INSTRUCTIONS FOR THE TASK:
Extract all lines that hold "largely" from the records below.
*-*-*
ML estimates for possibly hypothetical materials (not first-principles results):

* crystalline MoCaN2/a-Al2O3 gate stack: ML-r2SCAN (remark: a learned potential made the glass) ideal work of separation with unrelaxed surfaces 1.9 J m-2
* Lu3Al/a-Al2O3 gate stack, with 7 interfacial O atoms per nm²: ML-r2SCAN (remark: a learned potential made the glass) ideal work of separation with unrelaxed surfaces 3.2 J m-2
* In3Hf/a-Al2O3 gate stack: ML-r2SCAN (remark: a learned potential made the glass) ideal work of separation with unrelaxed surfaces 0.6 J m-2
* TlZr/a-SiO2 gate stack: ML-r2SCAN (remark: a learned potential made the glass) ideal work of separation with unrelaxed surfaces 0.3 J m-2
* Rh3Mn on amorphous ZrO2: ML-r2SCAN (remark: a learned potential made the glass) ideal work of separation with unrelaxed surfaces 1.9 J m-2
* TaRu/a-ZrO2 gate stack: ML-r2SCAN (remark: a learned potential made the glass) ideal work of separation with unrelaxed surfaces 3.3 J m-2
* crystalline Hf/a-HfSiO4 gate stack, with 4.5 interfacial O atoms per nm²: ML-r2SCAN (remark: a learned potential made the glass) ideal work of separation with unrelaxed surfaces 2.3 J m-2
* crystalline TaWN2 on amorphous HfO2: ML-r2SCAN (remark: a learned potential made the glass) ideal work of separation with unrelaxed surfaces 1.4 J m-2
* NiRu/a-ZrO2 gate stack, with 4.5 interfacial O atoms per nm²: ML-r2SCAN (remark: a learned potential made the glass) ideal work of separation with unrelaxed surfaces 2.5 J m-2
* crystalline LaWC2 on amorphous HfO2 with 2 O/nm² between them: ML-r2SCAN (remark: a learned potential made the glass) ideal work of separation with unrelaxed surfaces 3.1 J m-2
* crystalline Ti3HfC4 on amorphous ZrO2: ML-r2SCAN (remark: a learned potential made the glass) ideal work of separation with unrelaxed surfaces 2.0 J m-2
* crystalline HfWN2/a-Al2O3 gate stack, with 7 interfacial O atoms per nm²: ML-r2SCAN (remark: a learned potential made the glass) ideal work of separation with unrelaxed surfaces 3.9 J m-2
* crystalline Pt3Au/a-HfSiO4 gate stack: ML-r2SCAN (remark: a learned potential made the glass) ideal work of separation with unrelaxed surfaces 0.6 J m-2
* SnTi/a-Al2O3 gate stack, with 4.5 interfacial O atoms per nm²: ML-r2SCAN (remark: a learned potential made the glass) ideal work of separation with unrelaxed surfaces 2.2 J m-2
* LuNi/a-Al2O3 gate stack: ML-r2SCAN (remark: a learned potential made the glass) ideal work of separation with unrelaxed surfaces 3.0 J m-2
* crystalline Ir3Zn on amorphous Al2O3 with 2 O/nm² between them: ML-r2SCAN (remark: a learned potential made the glass) ideal work of separation with unrelaxed surfaces 1.5 J m-2
* LuBe/a-HfSiO4 gate stack: ML-r2SCAN (remark: a learned potential made the glass) ideal work of separation with unrelaxed surfaces 3.0 J m-2
* IrBa/a-Al2O3 gate stack: ML-r2SCAN (remark: a learned potential made the glass) ideal work of separation with unrelaxed surfaces 1.7 J m-2
* W3Al on amorphous HfO2: ML-r2SCAN (remark: a learned potential made the glass) ideal work of separation with unrelaxed surfaces 2.6 J m-2
* Cu3Co on amorphous ZrO2 with 4.5 O/nm² between them: ML-r2SCAN (remark: a learned potential made the glass) ideal work of separation with unrelaxed surfaces 2.6 J m-2
* IrSb/a-ZrO2 gate stack: ML-r2SCAN (remark: a learned potential made the glass) ideal work of separation with unrelaxed surfaces 0.2 J m-2
* crystalline Zr3TaN4/a-HfO2 gate stack, with 2 interfacial O atoms per nm²: ML-r2SCAN (remark: a learned potential made the glass) ideal work of separation with unrelaxed surfaces 3.9 J m-2
* largely disordered Al3Be on amorphous ZrO2: ML-r2SCAN (remark: a learned potential made the glass) ideal work of separation with unrelaxed surfaces 2.4 J m-2
* crystalline Lu/a-Al2O3 gate stack: ML-r2SCAN (remark: a learned potential made the glass) ideal work of separation with unrelaxed surfaces 4.8 J m-2
* largely disordered Al3Lu on amorphous ZrO2: ML-r2SCAN (remark: a learned potential made the glass) ideal work of separation with unrelaxed surfaces 2.9 J m-2
* Ca3Sc on amorphous Al2O3: ML-r2SCAN (remark: a learned potential made the glass) ideal work of separation with unrelaxed surfaces 3.2 J m-2
* crystalline AlV/a-ZrO2 gate stack: ML-r2SCAN (remark: a learned potential made the glass) ideal work of separation with unrelaxed surfaces 2.8 J m-2
* crystalline Nb3MoN4/a-HfSiO4 gate stack, with 2 interfacial O atoms per nm²: ML-r2SCAN (remark: a learned potential made the glass) ideal work of separation with unrelaxed surfaces 2.4 J m-2
* Hf3Sr on amorphous Al2O3 with 7 O/nm² between them: ML-r2SCAN (remark: a learned potential made the glass) ideal work of separation with unrelaxed surfaces 2.3 J m-2
* crystalline ScZrN2 on amorphous HfO2 with 7 O/nm² between them: ML-r2SCAN (remark: a learned potential made the glass) ideal work of separation with unrelaxed surfaces 3.7 J m-2
* crystalline TcW/a-ZrO2 gate stack: ML-r2SCAN (remark: a learned potential made the glass) ideal work of separation with unrelaxed surfaces 2.9 J m-2
* crystalline Zr/a-Al2O3 gate stack: ML-r2SCAN (remark: a learned potential made the glass) ideal work of separation with unrelaxed surfaces 4.0 J m-2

Neural-network predictions for known or invented materials (not first-principles results):

We ran ML-r2SCAN with HSE06 band edges on the point defect Oᵢ in O₁₅Rb₂Si₄Sr₆ [C2/c] (at the allowed chemical potentials that minimize its formation energy) (remark: further charges may be stable) and found that its formation energy (EF = Eg/2) is 1.58 eV.

We ran ML-r2SCAN+rVV10 with HSE06 band edges on Au on Cd's site in Ag2CdSnSe2S2 [Fmm2] (in the growth that favours it most) (remark: further charges may be stable) and found that its formation energy (EF = Eg/2) is 0.88 eV.

We ran an ML model of the study of a defect (r2SCAN, against HSE06's band edges) on the point defect Agᵢ in silicon carbide [P6₃mc] (remark: further charges may be stable) and found that its E_form (mid-gap Fermi level, growth conditions favoring the defect) is 8.67 eV.

We ran ML-r2SCAN+rVV10 with HSE06 band edges on the point defect K_{Tb} in KSe₃TbZn [Cmcm] (at the allowed chemical potentials that minimize its formation energy) (remark: further charges may be stable) and found that its formation energy (EF = Eg/2) is 0.63 eV.

We ran ML-r2SCAN with HSE06 band edges on Pb on Bi's site in Bi2(SeO3)3 [P21/c] (in the growth that favours it most) (remark: further charges may be stable) and found that its formation energy (EF = Eg/2) is -0.12 eV.

When Al on Ge's site in CuGePS [R3m] (in the growth that favours it most) is calculated with ML-r2SCAN with HSE06 band edges (remark: further charges may be stable), the formation energy (EF = Eg/2) is 0.67 eV.

We ran ML-r2SCAN with HSE06 band edges on Ni on Y's site in YGaO3 [Pnma] (in the growth that favours it most) (remark: further charges may be stable) and found that its formation energy (EF = Eg/2) is 0.97 eV.

We ran ML-r2SCAN with HSE06 band edges on Na on Sr's site in Sr3Sc4O9 [Pnnm] (in the growth that favours it most) (remark: further charges may be stable) and found that its formation energy (EF = Eg/2) is -0.37 eV.

We ran an ML model of the study of a defect (r2SCAN, against HSE06's band edges) on interstitial H in CaSiO3 [C2/c] (remark: further charges may be stable) and found that its E_form (mid-gap Fermi level, growth conditions favoring the defect) is 1.10 eV.

We ran an ML model of the study of a defect (r2SCAN, against HSE06's band edges, with one trapped carrier's self-interaction removed) on the point defect P_{Si} in GeS₄Si [I4̄] (remark: further charges may be stable) and found that its E_form (mid-gap Fermi level, growth conditions favoring the defect) is 0.48 eV.

When the point defect La_{Ca} in calcium metagermanate [P1̄] (at the allowed chemical potentials that minimize its formation energy) is calculated with ML-r2SCAN with HSE06 band edges (remark: further charges may be stable), the formation energy (EF = Eg/2) is -0.61 eV.

We ran an ML model of the study of a defect (r2SCAN+rVV10, against HSE06's band edges) on the point defect Li_{Pa} in PaS₄Sc [R3̄m] (remark: further charges may be stable) and found that its E_form (mid-gap Fermi level, growth conditions favoring the defect) is 1.95 eV.

When the point defect Hᵢ in SeSn₂Te [Pm] is calculated with an ML model of the study of a defect (r2SCAN+rVV10, against HSE06's band edges) (remark: further charges may be stable), the E_form (mid-gap Fermi level, growth conditions favoring the defect) is 1.47 eV.

We ran an ML model of the study of a defect (r2SCAN, against HSE06's band edges) on the point defect Y_{Sb} in In₃₁O₄₈Sb [R3] (remark: further charges may be stable) and found that its E_form (mid-gap Fermi level, growth conditions favoring the defect) is 0.30 eV.

We ran ML-r2SCAN with HSE06 band edges on the point defect Hᵢ in GeN₄SiSr₂ [Ibca] (at the allowed chemical potentials that minimize its formation energy) (remark: further charges may be stable) and found that its formation energy (EF = Eg/2) is 1.07 eV.

We ran ML-r2SCAN with HSE06 band edges on La on Ca's site in Ca2Ge3O8 [C2/m] (in the growth that favours it most) (remark: further charges may be stable) and found that its formation energy (EF = Eg/2) is -0.27 eV.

# Values estimated by a neural network (not calculations)

Within ML-HSE06+SOC, the junction between GaP and InxGa1−xAs (x = 0.75) grown on InP(001) (remark: this method failed a lab check) is found to have a conduction-band edge of the second layer above that of the first layer of -0.46 eV. Within ML-HSE06+SOC, the junction between GaSb and Al0.5625Ga0.4375As0.4375Sb0.5625 grown on InP(001) (remark: this method failed a lab check) is found to have a conduction-band edge of the second layer above that of the first layer of 0.13 eV. Within ML-HSE06+SOC, InP/Al0.25Ga0.75As on GaAs(001) (remark: this method failed a lab check) is found to have a conduction-band edge of the second layer above that of the first layer of 0.34 eV. the junction between InxGa1−xAs (x = 0.4375) and InxAl1−xP (x = 0.875) grown on GaAs(001) was studied in ML-HSE06+SOC (remark: this method failed a lab check), where its conduction-band edge of the second layer above that of the first layer equals 0.37 eV. the junction between GaAs and Zn0.875Cd0.125S0.5Se0.375Te0.125 grown on In0.75Al0.25As(001) was studied in ML-HSE06+SOC (remark: this method failed a lab check), where its conduction-band edge of the second layer above that of the first layer equals 0.38 eV. the junction between In0.875Al0.125As0.0625P0.9375 and In0.5Al0.5As0.75Sb0.25 grown on AlP0.1875Sb0.8125(001) was studied in ML-HSE06+SOC (remark: this method failed a lab check), where its conduction-band edge of the second layer above that of the first layer equals 0.14 eV. MgS0.875Se0.125/In0.1875Al0.6875Ga0.125P on InP(110) was studied in ML-HSE06+SOC (remark: this method failed a lab check), where its conduction-band edge of the second layer above that of the first layer equals -0.45 eV. Within ML-HSE06+SOC, the junction between GaAs and AlxGa1−xP (x = 0.25) grown on GaAs(110) (remark: this method failed a lab check) is found to have a conduction-band edge of the second layer above that of the first layer of 0.11 eV. Within ML-HSE06+SOC, the junction between In0.25Al0.5625Ga0.1875As and AlxGa1−xAs (x = 0.125) grown on GaP(110) (remark: this method failed a lab check) is found to have a conduction-band edge of the second layer above that of the first layer of 0.32 eV. Within ML-HSE06+SOC, the junction between AlxGa1−xSb (x = 0.125) and In0.25Al0.375Ga0.375Sb grown on InP(110) (remark: this method failed a lab check) is found to have a conduction-band edge of the second layer above that of the first layer of -0.04 eV. the junction between Zn0.3125Mg0.6875S0.875Se0.125 and In0.0625Al0.125Ga0.8125P0.875Sb0.125 grown on GaAs(001) was studied in ML-HSE06+SOC (remark: this method failed a lab check), where its conduction-band edge of the second layer above that of the first layer equals -0.16 eV. the junction between In0.3125Al0.4375Ga0.25As and AlxGa1−xAs (x = 0.125) grown on GaAs(001) was studied in ML-HSE06+SOC (remark: this method failed a lab check), where its conduction-band edge of the second layer above that of the first layer equals -0.05 eV. the junction between AlAs1−xPx (x = 0.9375) and InxAl1−xAs (x = 0.3125) grown on InAs(001) was studied in ML-HSE06+SOC (remark: this method failed a lab check), where its conduction-band edge of the second layer above that of the first layer equals 0.43 eV. Within ML-HSE06+SOC, the junction between Al0.75Ga0.25As0.5625Sb0.4375 and In0.0625Al0.8125Ga0.125As grown on In0.125Ga0.875As(001) (remark: this method failed a lab check) is found to have a conduction-band edge of the second layer above that of the first layer of -0.05 eV. Within ML-HSE06+SOC, the junction between InxAl1−xAs (x = 0.9375) and Al0.375Ga0.625As0.125Sb0.875 grown on GaSb(001) (remark: this method failed a lab check) is found to have a conduction-band edge of the second layer above that of the first layer of 1.02 eV. the junction between MgS1−xSex (x = 0.5625) and Al0.625Ga0.375As0.6875Sb0.3125 grown on InP(001) was studied in ML-HSE06+SOC (remark: this method failed a lab check), where its conduction-band edge of the second layer above that of the first layer equals 0.01 eV. Within ML-HSE06+SOC, the junction between Si1−xGex (x = 0.9375) and CdxMg1−xS (x = 0.1875) grown on InP(110) (remark: this method failed a lab check) is found to have a conduction-band edge of the second layer above that of the first layer of 0.64 eV. Within ML-HSE06+SOC, the junction between In0.0625Al0.5Ga0.4375As and In0.25Al0.75As0.5Sb0.5 grown on GaAs(001) (remark: this method failed a lab check) is found to have a conduction-band edge of the second layer above that of the first layer of -0.28 eV. Within ML-HSE06+SOC, the junction between Si1−xGex (x = 0.03125) and Si1−xGex (x = 0.53125) grown on GaAs(110) (remark: this method failed a lab check) is found to have a conduction-band edge of the second layer above that of the first layer of 0.31 eV. Within ML-HSE06+SOC, the junction between InxGa1−xAs (x = 0.125) and In0.125Al0.875As0.125P0.875 grown on Ge(110) (remark: this method failed a lab check) is found to have a conduction-band edge of the second layer above that of the first layer of 0.07 eV. the junction between InxGa1−xAs (x = 0.5) and InxGa1−xAs (x = 0.375) grown on InP(001) was studied in ML-HSE06+SOC (remark: this method failed a lab check), where its conduction-band edge of the second layer above that of the first layer equals -0.01 eV. the junction between In0.5Al0.5As0.625Sb0.375 and In0.25Al0.1875Ga0.5625Sb grown on Al0.625Ga0.375Sb(001) was studied in ML-HSE06+SOC (remark: this method failed a lab check), where its conduction-band edge of the second layer above that of the first layer equals 0.25 eV. the junction between In0.0625Ga0.9375As0.9375P0.0625 and Si0.125Ge0.75Sn0.125 grown on GaAs(110) was studied in ML-HSE06+SOC (remark: this method failed a lab check), where its conduction-band edge of the second layer above that of the first layer equals -0.09 eV. Within ML-HSE06+SOC, the junction between HgxCd1−xS (x = 0.0625) and InxGa1−xAs (x = 0.75) grown on InP(001) (remark: this method failed a lab check) is found to have a conduction-band edge of the second layer above that of the first layer of -0.16 eV.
*-*-*
WRITTEN REPLY:
* largely disordered Al3Be on amorphous ZrO2: ML-r2SCAN (remark: a learned potential made the glass) ideal work of separation with unrelaxed surfaces 2.4 J m-2
* largely disordered Al3Lu on amorphous ZrO2: ML-r2SCAN (remark: a learned potential made the glass) ideal work of separation with unrelaxed surfaces 2.9 J m-2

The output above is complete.